* [Goal of the exercise]: The expected answer is the set of lines in the data below between the line holding "Bi2MgSr2 (Ibam, #72)" and the line holding "ML-r²SCAN+rVV10 predicts that Pd2Si", inclusive, written out exactly.
^^^^^^^^
Within ML-r2SCAN+rVV10, Sc2KF7 (Cmmm, #65) is found to have a hole mass of 6.1 m_e.
Within ML-r2SCAN+U, Ge2S13P3 (P-1, #2) is found to have a hole mass of 4.1 m_e.
Bi2MgSr2 (Ibam, #72) was studied in ML-r2SCAN+rVV10, where its hole mass equals 0.36 m_e.
C13H12Cl2N2OCa (P-1, #2) was studied in ML-r2SCAN+rVV10, where its hole mass equals 8.3 m_e.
Values estimated by a neural network for materials that may not exist (not simulated directly):

ML-DFT (r2SCAN) predicts that Br in Cu at 650 K has a free energy of grain boundary segregation of -1.13 eV.
ML-r²SCAN+rVV10 predicts that Pd2Si (10-10) grown on TeO2 (100) (remark: this method failed a lab check) has a work of separation of 1.35 J/m2.
ML-DFT (r2SCAN) predicts that a dilute Sc dopant in body-centered cubic Al has a dissolution energy from the elemental solute of -1.19 eV.
ML-DFT (r2SCAN) predicts that AuRh4Ni2Cu (P4/mmm) has an estimated energy gap of 0.00 eV.
ML-r²SCAN+rVV10 predicts that trigonal La2O3 (0001) grown on SrO (100) (remark: this method failed a lab check) has a work of separation of 0.73 J/m2.
ML-r²SCAN+rVV10 gives GaNb4Ta3Te8N4 (R3m) a shear modulus G of 33.7 GPa.
ML-DFT (r2SCAN) gives IrCu2Al3 (P-3m1) a bulk modulus B of 174 GPa.
ML-DFT (r2SCAN) gives Au8Sn4Ga4Zn2Ti3 (P-31m) an ω_p of 3.53 eV.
# Approximate values from a learned model for real and hypothetical materials (not first-principles results)

La3YSe6 (R-3) by ML-r²SCAN+rVV10 (remark: without LO-TO splitting) => highest optical phonon frequency at Γ 211 cm⁻¹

Machine-learning estimates for known or invented materials (not calculations).

## ScSnSbO6 (space group Pc)
ML-r²SCAN results
average LTC at 300 K excluding isotope scattering, from r2SCAN Boltzmann transport calculations: 19 W m⁻¹ K⁻¹

## MgHg2ZnS4(0 0 1) (space group I-42m, No. 121), from the bulk band edges
ML-r2SCAN+rVV10 results
ionization potential (IP): 6.0 eV

## WO3(001)/BaO(100) junction
ML-r2SCAN+rVV10 results
remark: this method failed a lab check
work of separation: 0.6 J/m²

## interface of BaTi0.25Zr0.75O3 with CaTi0.75Zr0.25O3, (001) orientation, at the in-plane lattice constant of SrTiO3
an ML model of a dielectric-dependent hybrid + SOC results
remark: this method failed a lab check
valence band offset ΔEv (positive if lower in CaZr0.25Ti0.75O3): 0.0 eV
Q: What does ML-DFT (r2SCAN) give for a neutral In vacancy in YHf2In2 in Immm (In-rich)?
A: The defect formation energy is 2.51 eV.

Task: estimate the ML-DFT (r2SCAN) result for the Va(C)^0 defect in V3GeC2 in #194 (C-rich).
Answer: defect formation energy 0.70 eV

Task: estimate the ML-DFT (r2SCAN) result for the Va(Sc)^0 defect in CaScSi4N7 in #186 (Sc-rich).
Answer: defect formation energy 12.21 eV

Q: What does ML-DFT (r2SCAN) give for the Va(Sr)^0 defect in SrNa2P4O12 in #125 (Sr-rich)?
A: The defect formation energy is 12.65 eV.

Task: estimate the ML-DFT (r2SCAN) result for a neutral Cs vacancy in Cs2OF2 in C2/m (Cs-rich).
Answer: defect formation energy 3.79 eV

Task: estimate the ML-DFT (r2SCAN) result for the Va(Cu)^0 defect in CoCuSi in #43 (Cu-rich).
Answer: defect formation energy 0.55 eV

Q: What does ML-hybrid DFT (HSE06) give for the Va(O)^0 defect in SrCd(SO4)2 in #147 (O-rich)?
A: The defect formation energy is 2.63 eV.

Task: estimate the ML-r2SCAN+rVV10 result for the Va(La)^0 defect in La4GeSe3 in #139 (La-rich).
Answer: defect formation energy 3.20 eV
# Predictions of a model fitted to DFT for known or invented materials (not simulated directly)

Within ML-HSE06 + SOC, the junction between GaSb and AlP₀.₁₈₇₅As₀.₈₁₂₅, strained to GaAs (001) (remark: this method failed a lab check) is found to have a valence band discontinuity ΔEv (positive if higher in the first layer) of 1.81 eV.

formula & space group & functional & remark & result \\
\hline
BaHf$_7$O$_{15}$ & P2$_1$ & ML-HSE06 & - & predicted E$_g$ 5.92 eV \\
amorphous Ge9Sb4S87 & - & ML-r2SCAN+D3 & a learned potential made the glass & energy of formation (E$_{form}$) -0.03 eV per atom \\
Formula; Theory; Remark; Density [g/cm³]
a-Sc-Si-N (20 at.% Si and 16 at.% N, balance Sc); ML-r2SCAN; a learned potential made the glass; 3.30
a-Se-Si-Ge (30 at.% Si and 7 at.% Ge, balance Se); ML-r2SCAN+rVV10; a learned potential made the glass; 3.40
amorphous yttrium niobium oxide (Nb/(Y+Nb) = 0.25); ML-r2SCAN+rVV10; a learned potential made the glass; 5.18
amorphous germanium zinc silicon oxide (Ge₀.₈₈Zn₀.₀₇Si₀.₀₅O₁.₉₃); ML-r2SCAN+rVV10; a learned potential made the glass; 3.65
a-AlSiON (37.4 at.% Al, 4.6 at.% Si, 43.5 at.% O and 14.5 at.% N); ML-r2SCAN+rVV10; a learned potential made the glass; 3.09
amorphous Si47Y29Al24 oxide; ML-r2SCAN+rVV10; a learned potential made the glass; 3.41
a-Si-Se-As (34 at.% Se and 20 at.% As, balance Si); ML-r2SCAN+rVV10; a learned potential made the glass; 3.46
a-Te-S-Ge (31 at.% S and 25 at.% Ge, balance Te); ML-r2SCAN+rVV10; a learned potential made the glass; 4.38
# Output of a DFT surrogate (not simulated directly)

crystal, theory, remark, formation energy per atom (E_form) [eV/atom]
Sn0.52Al0.27Zr0.21O1.548N0.211 glass, ML-r2SCAN+rVV10, a learned potential made the glass, -2.34
(Lu2O3)0.217(MgO)0.392(Al2O3)0.182(SnO2)0.21 glass, ML-r2SCAN+rVV10, a learned potential made the glass, -3.04
(HfO2)0.759(TiO2)0.215(Ta2O5)0.026 glass, ML-r2SCAN+rVV10, a learned potential made the glass, -3.61
amorphous Sb69Y31 oxynitride with 66% N, ML-r2SCAN+rVV10, a learned potential made the glass, -1.14
(La2O3)0.743(Al2O3)0.162(TiO2)0.095 glass, ML-r2SCAN+rVV10, a learned potential made the glass, -3.63
(ZrO2)0.52(MgO)0.27(HfO2)0.21 glass, ML-r2SCAN+rVV10, a learned potential made the glass, -3.53
amorphous Nb78Ba22 oxide, ML-r2SCAN+rVV10, a learned potential made the glass, -2.99
Si47Sb29Te24 glass, ML-r2SCAN+rVV10, a learned potential made the glass, 0.13
amorphous W84Nb16 oxide, ML-r2SCAN+rVV10, a learned potential made the glass, -2.28
amorphous Hf33W26Zr25Mg16 oxide, ML-r2SCAN+rVV10, a learned potential made the glass, -3.12
WO0.545N1.636 glass, ML-r2SCAN+rVV10, a learned potential made the glass, -0.93
Si0.8W0.2O2.008N0.128 glass, ML-r2SCAN+rVV10, a learned potential made the glass, -2.64
amorphous In29Te71, ML-r2SCAN+rVV10, a learned potential made the glass, -0.20
amorphous Sn37In34Ta29 oxide, ML-r2SCAN+rVV10, a learned potential made the glass, -2.19
non-crystalline Co72Zr5B23, ML-r²SCAN, a learned potential made the glass, -0.04
(PbO)0.34(SiO2)0.3(WO3)0.23(MgO)0.13 glass, ML-r2SCAN+rVV10, a learned potential made the glass, -2.38
(Nb2O5)0.519(Lu2O3)0.333(TiO2)0.148 glass, ML-r2SCAN+rVV10, a learned potential made the glass, -3.20
Si62C33O5 glass (mass density 2.254 g cm⁻³), ML-r2SCAN+rVV10, a learned potential made the glass, 0.11
non-crystalline Fe57Ta16B27, ML-r²SCAN, a learned potential made the glass, -0.03
Ta25Ge30B8Te37 glass, ML-r2SCAN+rVV10, a learned potential made the glass, -0.12
(ZrO2)0.701(Ta2O5)0.188(Bi2O3)0.11 glass, ML-r2SCAN+rVV10, a learned potential made the glass, -3.14
non-crystalline Ni71Zr7P22, ML-r²SCAN, a learned potential made the glass, -0.44
amorphous Hf56Ti24Ta20 oxide, ML-r2SCAN+rVV10, a learned potential made the glass, -3.48
Co53Si35P12 glass, ML-r²SCAN, a learned potential made the glass, -0.25
amorphous Al45La41Ti7W7 oxide, ML-r2SCAN+rVV10, a learned potential made the glass, -3.40
(Al2O3)0.471(SiO2)0.471(BaO)0.059 glass, ML-r2SCAN+rVV10, a learned potential made the glass, -3.12
amorphous Ti57Nb28Ta15 oxide, ML-r2SCAN+rVV10, a learned potential made the glass, -3.12
amorphous Ga75Mo10La10Ta5 oxide, ML-r2SCAN+rVV10, a learned potential made the glass, -2.31
amorphous Ta52Hf42Ni6 oxide, ML-r2SCAN+rVV10, a learned potential made the glass, -3.26
amorphous W61Si29Ga10 oxide, ML-r2SCAN+rVV10, a learned potential made the glass, -2.37
B63C14N23 glass (mass density 2.375 g cm⁻³), ML-r2SCAN+rVV10, a learned potential made the glass, -0.24
(HfO2)0.723(Lu2O3)0.205(SiO2)0.072 glass, ML-r2SCAN+rVV10, a learned potential made the glass, -3.71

A fitted model's guesses:

Crystal; Space group; Case; Functional; Remark; Ionization potential [eV]
Sr3In2As4; Pnnm; (110) surface, from the bulk band edges; ML-r2SCAN+rVV10; -; 3.61
monoclinic C2H6ZnO6; P2_1/c; (001) facet, from the bulk band edges; ML-r2SCAN+rVV10; -; 7.28
rhombohedral Ba2 O12 W2 Y2 Zn1; R-3; (0001) facet, from the bulk band edges; ML-hybrid DFT (HSE06); -; 6.04
monoclinic Pb1 Pt1 S2 Se1; C2/m; (001) facet, from the bulk band edges; ML-r2SCAN+rVV10; -; 4.73
orthorhombic Gd2 I2 K1 N1 O1; Cmme; (110) facet, from the bulk band edges; ML-r2SCAN+rVV10; -; 4.58
cubic calcium plumbate; Fd-3m; (311) facet, from the bulk band edges; ML-hybrid DFT (HSE06); -; 6.11
NiWF5; C2/c; (11-1) surface, from the bulk band edges; ML-hybrid DFT (HSE06); -; 6.55
tetragonal Mg1 Ni1 S2; I-42d; (110) facet, from the bulk band edges; ML-hybrid DFT (HSE06); -; 6.57
BaBi2Al4O10; P21/c; (10-2) surface, from the bulk band edges; ML-DFT (r2SCAN); -; 6.11
HfSiO4; I41/a; (112) surface, from the bulk band edges; ML-DFT (r2SCAN); -; 8.19
triclinic Cl1 Cu2 F17 Sr5; P-1; (001) facet, from the bulk band edges; ML-hybrid DFT (HSE06); -; 8.69
CsNb3O8; Cmcm; (100) surface, from the bulk band edges; ML-DFT (r2SCAN); -; 6.07
TeO3; P21/c; (010) surface, from the bulk band edges; ML-hybrid DFT (HSE06); -; 10.79
CrO2; I41/a; (110) surface, from the bulk band edges; ML-DFT (r2SCAN); -; 6.42
monoclinic La4 N2 O1 Se2; C2/m; (110) facet, from the bulk band edges; ML-DFT (r2SCAN); -; 4.22
Sr2VN3; C2/c; (001) surface, from the bulk band edges; ML-hybrid DFT (HSE06); -; 4.60
triclinic Al7 Gd5 H3 La1 O21; P-1; (01-1) facet, from the bulk band edges; ML-DFT (r2SCAN); -; 6.57
monoclinic ordered In0.25Al0.75N; Pc; (010) facet, from the bulk band edges; ML-DFT (r2SCAN); -; 5.82
rhombohedral cesium bromate; R3m; (11-20) facet, from the bulk band edges; ML-hybrid DFT (HSE06); -; 7.51
rhombohedral Ac1 Bi1 O6 Ra2; R-3; (10-11) facet, from the bulk band edges; ML-hybrid DFT (HSE06); -; 4.43
monoclinic Hf2 Mg3 N6 Ti1; C2/m; (131) facet, from the bulk band edges; ML-hybrid DFT (HSE06); -; 4.68
orthorhombic Ga1 Ni1 O4; Cmmm; (100) facet, from the bulk band edges; ML-hybrid DFT (HSE06); -; 8.42
C22H12S4; C2/c; (100) surface, from the bulk band edges; ML-hybrid DFT (HSE06); -; 5.00
orthorhombic Al1 Cu3 S3; P2_12_12_1; (010) facet, from the bulk band edges; ML-hybrid DFT (HSE06); -; 6.00
BaSr11Lu24O48; Imm2; (110) surface, from the bulk band edges; ML-DFT (r2SCAN); -; 4.55
monoclinic N28 O4 Zr23; C2/m; (100) facet, from the bulk band edges; ML-hybrid DFT (HSE06); -; 5.60
trigonal Er2 O2 Te1; P-3m1; (0001) facet, from the bulk band edges; ML-hybrid DFT (HSE06); 4f levels left out; 4.33
Hg2Be2ZnTe5; I-4m2; (100) surface, from the bulk band edges; ML-hybrid DFT (HSE06); -; 5.24
orthorhombic As3 Ca1 K2 Ta1; Pnma; (210) facet, from the bulk band edges; ML-r2SCAN+rVV10; -; 3.54
hexagonal zinc selenide; P6_3mc; (11-20) facet, from the bulk band edges; ML-hybrid DFT (HSE06); -; 6.26
LiLaSe2O8; P2/c; (011) surface, from the bulk band edges; ML-DFT (r2SCAN); -; 8.27
monoclinic Cu1 Na2 O2; C2/m; (100) facet, from the bulk band edges; ML-hybrid DFT (HSE06); -; 3.96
Estimates from a network trained on simulations.

a-In₀.₆Sn₀.₂₇Ga₀.₁₃O₁.₆₄
functional: ML-r2SCAN with HSE06's shift
remark: a learned potential made the glass; this method failed a lab check
refractive index (633 nm): 2.094

a-Ti₀.₇₁Zr₀.₂₁Al₀.₀₈O₁.₉₆
functional: ML-r2SCAN with HSE06's shift
remark: a learned potential made the glass; this method failed a lab check
refractive index (633 nm): 2.329

a-Si₀.₆₈Al₀.₁₉B₀.₀₇Ti₀.₀₆O₁.₈₇
functional: ML-r2SCAN with HSE06's shift
remark: a learned potential made the glass; this method failed a lab check
refractive index (633 nm): 1.526

a-Al₀.₅₇Hf₀.₃₈Ca₀.₀₅O₁.₆₆₅
functional: ML-r2SCAN with HSE06's shift
remark: a learned potential made the glass; this method failed a lab check
refractive index (633 nm): 1.861

a-Hf₀.₈₃Sr₀.₁₇O₁.₈₃
functional: ML-r2SCAN with HSE06's shift
remark: a learned potential made the glass; this method failed a lab check
refractive index (633 nm): 2.016

a-Al₀.₆₆Sr₀.₃₄O₁.₃₃
functional: ML-r2SCAN with HSE06's shift
remark: a learned potential made the glass; this method failed a lab check
refractive index (633 nm): 1.679

a-Si₀.₅La₀.₄₅B₀.₀₅O₁.₇₅
functional: ML-r2SCAN with HSE06's shift
remark: a learned potential made the glass; this method failed a lab check
refractive index (633 nm): 1.784

a-W₀.₆₉Ti₀.₂₇B₀.₀₄O₂.₆₇
functional: ML-r2SCAN with HSE06's shift
remark: a learned potential made the glass; this method failed a lab check
refractive index (633 nm): 1.976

# Output of a DFT surrogate for materials that may not exist

When AuAg₂Sc (I4̄m2, #119) is calculated with ML-r2SCAN meta-GGA, the bulk resistivity at room temperature is 13.3 micro-ohm cm.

Predictions of a model fitted to DFT for materials that may not exist (not calculations):

Crystal; Method; Remark; Electron Schottky barrier [eV]
IGZO (11-20) [R3m] contacted by Ni2In3 (0001) [P-3m1]; ML-r²SCAN+rVV10 with HSE06 band edges; this method failed a lab check; 0.21
potassium fluoride (100) [Fm-3m] contacted by Mo3Ga (110) [Pm-3n], fit 2; ML-r²SCAN+rVV10 with HSE06 band edges; this method failed a lab check; 1.74
Pm-3m HoMg(110) on R-3m CuInO2(01-12); ML-r²SCAN+rVV10 with HSE06 band edges; "this method failed a lab check; 4f levels left out"; 0.00
CsS (011) [Immm] contacted by NdHg (100) [Pm-3m], fit 4; ML-r²SCAN+rVV10 with HSE06 band edges; "this method failed a lab check; 4f levels left out"; 0.82
Pnma Ru2Si(010) on R-3m RbLuSe2(10-14); ML-r²SCAN+rVV10 with HSE06 band edges; this method failed a lab check; 1.01
CaMg2Sb2 (10-11) [P-3m1] contacted by dicobalt silicide (001) [Pnma]; ML-r²SCAN+rVV10 with HSE06 band edges; this method failed a lab check; 0.67
zinc sulfide (10-10) [P63mc] [4H polytype] contacted by niobium (110) [Im-3m]; ML-r²SCAN+rVV10 with HSE06 band edges; this method failed a lab check; 1.08
platinum dioxide (010) [Pnnm] contacted by iron rhodium (111) [Pm-3m]; ML-r²SCAN+rVV10 with HSE06 band edges; this method failed a lab check; 1.00
yttrium orthoaluminate (110) [Pnma] contacted by ditungsten carbide (111) [Pbcn], fit 3; ML-r²SCAN+rVV10 with HSE06 band edges; this method failed a lab check; 2.90
Pnma PtSi(100) on Ia-3 Lu2O3(110); ML-r²SCAN+rVV10 with HSE06 band edges; this method failed a lab check; 2.03
Ag2BaGeS4 (001) [I-42m] contacted by V3B4 (001) [Immm]; ML-r²SCAN+rVV10 with HSE06 band edges; this method failed a lab check; 0.70
strontium titanate (100) [Pm-3m] contacted by gold (111) [Fm-3m]; ML-r²SCAN+rVV10 with HSE06 band edges; this method failed a lab check; 0.67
# Surrogate-model predictions for real and hypothetical materials (not calculations)

[ML-r²SCAN] orthorhombic rubidium metaphosphate (Pbcm): hole effective mass = 8.1 m_0
[ML-r2SCAN+rVV10] SbZrS2 (P63/mmc): K0 = 68 GPa
[ML-r²SCAN] cubic YScRh2 (Fm-3m): ħω_p = 4.24 eV
[ML-r²SCAN] Ti2Au5As2 (R3m), (11-20) surface: H2O adsorption energy (r2SCAN) = -0.92 eV
[ML-r2SCAN+rVV10] rhombohedral PbTi4(VO4)6 (R-3): formation energy from the elements = -2.75 eV atom⁻¹
[ML-r2SCAN+rVV10] tetragonal Zr2Ni(110)/hexagonal Nb2AlC(0001) interface, coincidence cell 2 (remark: this method failed a lab check): work of separation W_sep = 4.19 J m⁻²
[ML-r²SCAN] orthorhombic Al7CrTa16O48 (Fmmm): K0 = 253 GPa
[ML-r²SCAN] trigonal ordered LaAuSn0.5Ge0.5 (P3m1): ħω_p = 1.22 eV
[ML-HSE06] monoclinic barium bromosilicate(12-1) surface (C2/c), from the bulk band edges: ionization potential = 6.28 eV
[ML-r2SCAN, from the Fermi surface] Y2IrB6 (Pbam): ⟨ħω_p⟩ = 2.43 eV
[ML-r²SCAN] monoclinic SrCu2Sn2Te4 (Cm): ε∞ = 19.2
[ML-DD-RSH-CAM] cubic Pa3Rh3Sb4 (I-43d), lithium in an interstitial position (Li_i) (remark: further charges may be stable): donor level (+1/0) above Ev = 0.64 eV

Compound, Space group, Case, Functional, Remark, Result
SrMgTi2O6 (strontium magnesium titanium oxide), R-3m, calculated at 300 K, ML-r²SCAN, -, isochoric heat capacity 2.62 MJ/(m³ K)
Pd4AgAl intermetallic, C2/m, -, ML-r²SCAN, -, unscreened plasma energy of free electrons 6.08 eV
As2HfNb3P2, P3m1, -, ML-r²SCAN, -, elastic constant (C13) 125 GPa
Pr2NiPt3 intermetallic, R-3m, -, ML-r²SCAN, 4f moments left out, net magnetic moment 0.000 μB per atom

{"formula": "Na₃AlCrCo₄O₁₀", "sg": "P4₁22, no. 91", "case": "at 300 K", "xc": "ML-r²SCAN+U", "isotopically pure lattice thermal conductivity [W/(m K)]": 10.7}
^^^^^^^^
* [Problem solution]:
Bi2MgSr2 (Ibam, #72) was studied in ML-r2SCAN+rVV10, where its hole mass equals 0.36 m_e.
C13H12Cl2N2OCa (P-1, #2) was studied in ML-r2SCAN+rVV10, where its hole mass equals 8.3 m_e.
Values estimated by a neural network for materials that may not exist (not simulated directly):

ML-DFT (r2SCAN) predicts that Br in Cu at 650 K has a free energy of grain boundary segregation of -1.13 eV.
ML-r²SCAN+rVV10 predicts that Pd2Si (10-10) grown on TeO2 (100) (remark: this method failed a lab check) has a work of separation of 1.35 J/m2.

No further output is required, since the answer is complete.